**Exercise instructions:** All lines before the one containing "r2SCAN+rVV10 | 25.5 |", plus that line itself, are to be printed exactly as they appear below.

(Extracted records)
○ ○ ○ ○

| Crystal | Space group | Functional | Volume [Å³/atom] |
|---|---|---|---|
| K$_2$O$_6$TiU | No. 225 | r2SCAN meta-GGA | 13.4 |
| CuIn | No. 63 | r2SCAN meta-GGA | 17.4 |
| Ni7AlAs2Te2 | I4/mmm | r2SCAN meta-GGA | 15.2 |
| F$_6$K$_2$RbTl | No. 14 | r2SCAN meta-GGA | 19.3 |
| BaCaMnSe$_3$ | No. 63 | r2SCAN+rVV10 | 27.5 |
| NiScSi$_2$ | No. 71 | r2SCAN meta-GGA | 14.7 |
| CsHg$_4$I | No. 216 | r2SCAN meta-GGA | 36.0 |
| La2MnGe4 | Amm2 | r2SCAN meta-GGA | 22.9 |
| As$_2$CoMn$_2$Rh | No. 6 | r2SCAN meta-GGA | 14.1 |
| CoRh$_2$Sc$_3$ | No. 123 | r2SCAN meta-GGA | 16.2 |
| GaInSSe | No. 164 | r2SCAN+rVV10 | 25.5 |
| C$_{18}$H$_{13}$BrSe | No. 2 | r2SCAN+rVV10 | 10.3 |
| C$_{16}$H$_{18}$Cl$_2$O$_2$Sn | No. 2 | r2SCAN+rVV10 | 10.6 |
| Ag$_2$Cl$_6$HgPd | No. 2 | r2SCAN+rVV10 | 23.6 |
| La$_2$Se$_4$Zn | No. 11 | r2SCAN+rVV10 | 26.3 |
| Br$_6$CaHgU | No. 163 | r2SCAN+rVV10 | 41.0 |
| Cl$_6$CoRbV | No. 5 | r2SCAN+U+rVV10 | 27.4 |
| Ni$_3$O$_{24}$P$_6$Sn$_2$V | No. 146 | r2SCAN+U | 12.0 |
| CaGa$_2$Ir$_3$ | No. 191 | r2SCAN meta-GGA | 17.2 |
| Au$_4$Ba$_2$MgSb$_3$ | No. 115 | r2SCAN+rVV10 | 25.6 |
| Cl$_4$CsMnTl | No. 11 | r2SCAN+U+rVV10 | 30.6 |
| GaIn$_5$Rh$_6$ | No. 65 | r2SCAN meta-GGA | 16.0 |
| PdRhV | No. 107 | r2SCAN meta-GGA | 14.0 |
| Y6C2AsS3 | C2/m | r2SCAN meta-GGA | 20.4 |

Computed values

ordered WS₀.₇₅Se₁.₂₅ (P3m1, No. 156) was studied in PBE, where its theoretical energy gap equals 0.70 eV.
Y₂Pd₂BiSb (R3m, No. 160) was studied in PET-OMat-S (machine-learned potential), where its bulk elastic modulus equals 82 GPa.
Within r²SCAN+rVV10, Mn₂CuAl (Pmmm, No. 47) is found to have a net magnetic moment μ of 1.61 Bohr magnetons per atom.
Bi₂Te₃ (R3̄m, No. 166) (+1% biaxial strain in the (0001) plane) was studied in r²SCAN+rVV10, where its strain energy equals 1.392 meV atom⁻¹ and its average in-plane normal stress (+ tensile, − compressive) equals 0.645 GPa.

DFT results

crystal	space group	method	computed smallest direct gap [eV]
Cd3 Mg2 O6 Zn1	P2/m, No. 10	PBE0@PBE	2.798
DFT results

* gas-phase ligand-exchange TS for NbCl5 + AlH(CH3)2 → NbHCl4 + Al(CH3)2Cl, singlet path, step 2 of 2: ωB97X-D3(BJ) modulus of the imaginary frequency ω‡ 104 cm⁻¹, internuclear distance R(Nb–Al) of the additional bond between the two reactant fragments 3.18 Å, Mayer bond order (MBO) of the additional Nb–Al bond linking the reactants 0.15, internuclear distance R(Cl–Al) of the additional bond between the two reactant fragments 2.81 Å, Mayer bond order (MBO) of the additional Cl–Al bond linking the reactants 0.19, q_Hirshfeld (first reactant fragment) 0.01 e
* transition state of the gas-phase reaction Zr(N(CH3)2)4 + Si(NH2)4 → Zr(NHSi(NH2)3)(N(CH3)2)3 + HN(CH3)2, singlet path; second reactant: a molecular model of an amino group; surface modeled: silicon nitride: ωB97X-D3(BJ) (remark: another of the model's groups binds in the highest saddle, which may lie too low) modulus of the imaginary frequency ω‡ 1074 cm⁻¹, internuclear distance R(Zr–N) of the additional bond between the two reactant fragments 2.45 Å, Mayer bond order (MBO) of the additional Zr–N bond linking the reactants 0.37, q_Hirshfeld (first reactant fragment) -0.14 e
* the transition state of the gas-phase ligand exchange Pt(MeCp)(CH3)3 + SiH3N(CH3)2 → Pt(N(CH3)2)(MeCp)(CH3)2 + SiH3CH3, singlet path: ωB97X-D3(BJ) modulus of the imaginary frequency ω‡ 123 cm⁻¹, internuclear distance R(Pt–Si) of the additional bond between the two reactant fragments 2.74 Å, Mayer bond order (MBO) of the additional Pt–Si bond linking the reactants 0.19, q_Hirshfeld (first reactant fragment) 0.17 e
* the transition state of the gas-phase addition WO2Cl2 + HI → WO(OH)Cl2I, singlet path: ωB97X-D3(BJ) modulus of the imaginary frequency ω‡ 1156 cm⁻¹, q_Hirshfeld (first reactant fragment) 0.08 e
* the transition state of the gas-phase protolysis Rh(CH2CHCH2)3 + HCOOH → Rh(CH2CHCH2)2(HCOO) + CH3CHCH2, singlet path: ωB97X-D3(BJ) modulus of the imaginary frequency ω‡ 1292 cm⁻¹, q_Hirshfeld (first reactant fragment) 0.12 e
* transition state of the gas-phase reaction Ru(C2H5)Cp(CO)2 + SiH(NH2)3 → RuHCp(CO)2 + Si(NH2)3(CH2CH3), singlet path; second reactant: a molecular model of a hydride on nitride; surface modeled: silicon nitride: ωB97X-D3(BJ) modulus of the imaginary frequency ω‡ 106 cm⁻¹, internuclear distance R(Ru–Si) of the additional bond between the two reactant fragments 2.49 Å, Mayer bond order (MBO) of the additional Ru–Si bond linking the reactants 0.53, q_Hirshfeld (first reactant fragment) -0.04 e
* first-order saddle point on the gas-phase potential energy surface for SiCl(CH3)3 + Si(OH)2(OSiH3)2 → Si(CH3)3(OSi(OH)(OSiH3)2) + HCl, singlet path; second reactant: a molecular model of a geminal silanol; surface modeled: silica: ωB97X-D3(BJ) modulus of the imaginary frequency ω‡ 166 cm⁻¹, q_Hirshfeld (first reactant fragment) -0.13 e
* TiBr4 + SiHCl3 → Ti(SiCl3)Br3 + HBr silylation transition state in the gas phase, singlet path: ωB97X-D3(BJ) modulus of the imaginary frequency ω‡ 643 cm⁻¹, q_Hirshfeld (first reactant fragment) 0.08 e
DFT results

## ordered HfS₀.₇₅Se₀.₇₅Te₀.₅ [P3m1]
r²SCAN+rVV10 results
average volume per atom: 25.7 Å^3/atom

## Pb₂Fe₂OS₂F₂ [I4/mmm], at a pressure of 6 GPa
PET-OMat-S (machine-learned potential) results
average volume per atom: 16.0 Å^3/atom

## CuGa₂AsSe₂ [I4̄m2]
PET-MAD-S 1.6 (machine-learned potential) results
average volume per atom: 22.3 Å^3/atom

## AlSiCN [P3m1]
DFT-LDA results
average volume per atom: 10.3 Å^3/atom

## PbHg4Se4Te [I-4m2]
r²SCAN results
average volume per atom: 32.6 Å^3/atom

## Rh4NiAu [P4/mmm]
MACE-MPA-0 (machine-learned potential) results
average volume per atom: 14.3 Å^3/atom

## Au2Sn [Cmc21]
PET-OMat-S (machine-learned potential) results
average volume per atom: 21.4 Å^3/atom

## CaAl₂SeTe₃ [P1]
r²SCAN results
average volume per atom: 32.8 Å^3/atom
Computed values

Compound & System & Functional & Remark & E$_{ads}$ of the molecule (negative = bound) [eV] \\
\hline
methylated amorphous SiO2 (a model of SiOCH), with 2.8 Si-CH3 and 1.4 OH per nm² & butanal adsorbed, 1.45 nm² cell & r2SCAN+rVV10 & not checked against measurements; one patch of a glass that a learned potential made; the slab may have a lower form & -0.84 \\
bare Ru(0001) & bis(ethylcyclopentadienyl)ruthenium adsorbed on a full inhibitor layer of aniline (bound by aniline → C6H6N* + ½ H2; 1.9 per nm²), less one molecule per cell,, 1.57 nm² cell & rev-vdW-DF2//r2SCAN+rVV10 & not checked against measurements & -1.62 \\
amorphous Si$_{3}$N$_{4}$ film surface with NH$_{2}$ and NH site densities of 4.3 and 4.3 nm⁻², respectively & hexanethiol adsorbed, supercell area of 1.16 nm² & r2SCAN+rVV10 & not checked against measurements; one patch of a glass that a learned potential made; the slab has a lower form & -0.86 \\
bare W(110) & butanoic acid adsorbed, 1.13 nm² cell & r2SCAN+rVV10 & the adsorbed molecule has a nearly broken bond & -2.26 \\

○ ○ ○ ○

**Answer box:**
| Crystal | Space group | Functional | Volume [Å³/atom] |
|---|---|---|---|
| K$_2$O$_6$TiU | No. 225 | r2SCAN meta-GGA | 13.4 |
| CuIn | No. 63 | r2SCAN meta-GGA | 17.4 |
| Ni7AlAs2Te2 | I4/mmm | r2SCAN meta-GGA | 15.2 |
| F$_6$K$_2$RbTl | No. 14 | r2SCAN meta-GGA | 19.3 |
| BaCaMnSe$_3$ | No. 63 | r2SCAN+rVV10 | 27.5 |
| NiScSi$_2$ | No. 71 | r2SCAN meta-GGA | 14.7 |
| CsHg$_4$I | No. 216 | r2SCAN meta-GGA | 36.0 |
| La2MnGe4 | Amm2 | r2SCAN meta-GGA | 22.9 |
| As$_2$CoMn$_2$Rh | No. 6 | r2SCAN meta-GGA | 14.1 |
| CoRh$_2$Sc$_3$ | No. 123 | r2SCAN meta-GGA | 16.2 |
| GaInSSe | No. 164 | r2SCAN+rVV10 | 25.5 |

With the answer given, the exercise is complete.